> [Directions for this task]: Word for word, output the data that follows.
□ □ □ □ □
Computed values

InAl3AsSb3 (space group Pm), neutral As-on-Sb antisite (next to 4 Al), 32-atom cell, from the pure elements
functional: r²SCAN
formation energy E<sub>f</sub>: -0.37 eV

hexagonal Y<sub>4</sub>SnC<sub>2</sub>Bi (space group P-6m2, no. 187), V<sub>Y</sub> (q = 0) (site 2 of 2), supercell size: 32 atoms, reference: pure elements
functional: GGA-PBEsol
remark: doubtful
formation energy E<sub>f</sub>: 5.15 eV

rhombohedral La<sub>2</sub>CoSi (space group R3m, no. 160), Si<sub>i</sub> (q = 0), supercell size: 28 atoms, reference: pure elements
functional: PET-OMat-S (machine-learned potential)
formation energy E<sub>f</sub>: -0.89 eV

Ti3AlN2 (space group P63/mmc), neutral N vacancy, 48-atom cell, from the pure elements
functional: r²SCAN+rVV10
formation energy E<sub>f</sub>: 4.05 eV

tetragonal BaPdSn<sub>3</sub> (space group I4mm, no. 107), Pd<sub>i</sub> (q = 0), supercell size: 25 atoms, reference: pure elements
functional: rev-vdW-DF2
remark: doubtful: it includes the strain energy of another functional's geometry
formation energy E<sub>f</sub>: 0.43 eV

hexagonal TaNb<sub>3</sub>C<sub>2</sub>N<sub>2</sub> (space group P-6m2, no. 187), V<sub>Ta</sub> (q = 0), supercell size: 32 atoms, reference: pure elements
functional: LDA
remark: doubtful: it includes the strain energy of another functional's geometry
formation energy E<sub>f</sub>: 5.10 eV

rhombohedral Cu<sub>4</sub>Al<sub>3</sub> (space group R-3, no. 148), Al<sub>Cu</sub> (q = 0) (next to 6 Al and 8 Cu), 28-atom cell, Cu-rich growth conditions
functional: PET-MAD-S 1.6 (machine-learned potential)
formation energy E<sub>f</sub>: 0.77 eV

orthorhombic ordered Ga<sub>0.75</sub>Al<sub>0.25</sub>As (space group Pmm2, no. 25), Al<sub>Ga</sub> (q = 0) (site 2 of 2), supercell size: 32 atoms, reference: pure elements
functional: rVV10
remark: doubtful: it includes the strain energy of another functional's geometry
formation energy E<sub>f</sub>: -0.35 eV

rhombohedral KBO<sub>2</sub> (space group R-3c, no. 167), V<sub>B</sub> (q = 0), supercell size: 48 atoms, reference: pure elements
functional: HSE06
formation energy E<sub>f</sub>: 9.14 eV

Ag2PO4 (space group I4/mmm), neutral Ag vacancy, 28-atom cell, from the pure elements
functional: mBEEF
remark: doubtful: it includes the strain energy of another functional's geometry
formation energy E<sub>f</sub>: 1.00 eV

rhombohedral Au<sub>3</sub>Al<sub>2</sub> (space group R-3m, no. 166), V<sub>Au</sub> (q = 0) (12-fold site), 35-atom cell, Au-rich growth conditions
functional: HSE06
remark: doubtful: it includes the strain energy of another functional's geometry
formation energy E<sub>f</sub>: 0.78 eV

IrB3 (space group P-6m2), neutral B vacancy (4-fold site), 72-atom cell, Ir-rich
functional: vdW-DF-cx
remark: doubtful: it includes the strain energy of another functional's geometry
formation energy E<sub>f</sub>: 0.26 eV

First-principles data

bare Mo(110) vs. amorphous Si3N4 (4.3 nm⁻² NH2, 4.3 nm⁻² NH), initial uptake of MoCl5 after the inhibitor aniline (100 Pa; a layer with a one-molecule gap in each cell wherever it stays), precursor at 10 Pa by transition-state theory on r2SCAN+rVV10 (no better than guessing on published processes) (remark: this method missed its lab check on sticking probabilities; first steps on ideal surfaces, not a film's selectivity; one patch of a glass that a learned potential made; the slab has a lower form; this approach missed its lab check on selectivity; uptake on Mo(110) may be too high; uptake on Si3N4 may be too high) → log10 of the uptake rate on Mo(110) over that on Si3N4 (250 °C) 0.0, log10 of the uptake rate on Mo(110) over that on Si3N4 (400 °C) 0.1, log10 of the uptake rate on Mo(110) over that on Si3N4 (550 °C) 0.5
□ □ □ □ □
> [Exercise solution]:
Computed values

InAl3AsSb3 (space group Pm), neutral As-on-Sb antisite (next to 4 Al), 32-atom cell, from the pure elements
functional: r²SCAN
formation energy E<sub>f</sub>: -0.37 eV

hexagonal Y<sub>4</sub>SnC<sub>2</sub>Bi (space group P-6m2, no. 187), V<sub>Y</sub> (q = 0) (site 2 of 2), supercell size: 32 atoms, reference: pure elements
functional: GGA-PBEsol
remark: doubtful
formation energy E<sub>f</sub>: 5.15 eV

rhombohedral La<sub>2</sub>CoSi (space group R3m, no. 160), Si<sub>i</sub> (q = 0), supercell size: 28 atoms, reference: pure elements
functional: PET-OMat-S (machine-learned potential)
formation energy E<sub>f</sub>: -0.89 eV

Ti3AlN2 (space group P63/mmc), neutral N vacancy, 48-atom cell, from the pure elements
functional: r²SCAN+rVV10
formation energy E<sub>f</sub>: 4.05 eV

tetragonal BaPdSn<sub>3</sub> (space group I4mm, no. 107), Pd<sub>i</sub> (q = 0), supercell size: 25 atoms, reference: pure elements
functional: rev-vdW-DF2
remark: doubtful: it includes the strain energy of another functional's geometry
formation energy E<sub>f</sub>: 0.43 eV

hexagonal TaNb<sub>3</sub>C<sub>2</sub>N<sub>2</sub> (space group P-6m2, no. 187), V<sub>Ta</sub> (q = 0), supercell size: 32 atoms, reference: pure elements
functional: LDA
remark: doubtful: it includes the strain energy of another functional's geometry
formation energy E<sub>f</sub>: 5.10 eV

rhombohedral Cu<sub>4</sub>Al<sub>3</sub> (space group R-3, no. 148), Al<sub>Cu</sub> (q = 0) (next to 6 Al and 8 Cu), 28-atom cell, Cu-rich growth conditions
functional: PET-MAD-S 1.6 (machine-learned potential)
formation energy E<sub>f</sub>: 0.77 eV

orthorhombic ordered Ga<sub>0.75</sub>Al<sub>0.25</sub>As (space group Pmm2, no. 25), Al<sub>Ga</sub> (q = 0) (site 2 of 2), supercell size: 32 atoms, reference: pure elements
functional: rVV10
remark: doubtful: it includes the strain energy of another functional's geometry
formation energy E<sub>f</sub>: -0.35 eV

rhombohedral KBO<sub>2</sub> (space group R-3c, no. 167), V<sub>B</sub> (q = 0), supercell size: 48 atoms, reference: pure elements
functional: HSE06
formation energy E<sub>f</sub>: 9.14 eV

Ag2PO4 (space group I4/mmm), neutral Ag vacancy, 28-atom cell, from the pure elements
functional: mBEEF
remark: doubtful: it includes the strain energy of another functional's geometry
formation energy E<sub>f</sub>: 1.00 eV

rhombohedral Au<sub>3</sub>Al<sub>2</sub> (space group R-3m, no. 166), V<sub>Au</sub> (q = 0) (12-fold site), 35-atom cell, Au-rich growth conditions
functional: HSE06
remark: doubtful: it includes the strain energy of another functional's geometry
formation energy E<sub>f</sub>: 0.78 eV

IrB3 (space group P-6m2), neutral B vacancy (4-fold site), 72-atom cell, Ir-rich
functional: vdW-DF-cx
remark: doubtful: it includes the strain energy of another functional's geometry
formation energy E<sub>f</sub>: 0.26 eV

First-principles data

bare Mo(110) vs. amorphous Si3N4 (4.3 nm⁻² NH2, 4.3 nm⁻² NH), initial uptake of MoCl5 after the inhibitor aniline (100 Pa; a layer with a one-molecule gap in each cell wherever it stays), precursor at 10 Pa by transition-state theory on r2SCAN+rVV10 (no better than guessing on published processes) (remark: this method missed its lab check on sticking probabilities; first steps on ideal surfaces, not a film's selectivity; one patch of a glass that a learned potential made; the slab has a lower form; this approach missed its lab check on selectivity; uptake on Mo(110) may be too high; uptake on Si3N4 may be too high) → log10 of the uptake rate on Mo(110) over that on Si3N4 (250 °C) 0.0, log10 of the uptake rate on Mo(110) over that on Si3N4 (400 °C) 0.1, log10 of the uptake rate on Mo(110) over that on Si3N4 (550 °C) 0.5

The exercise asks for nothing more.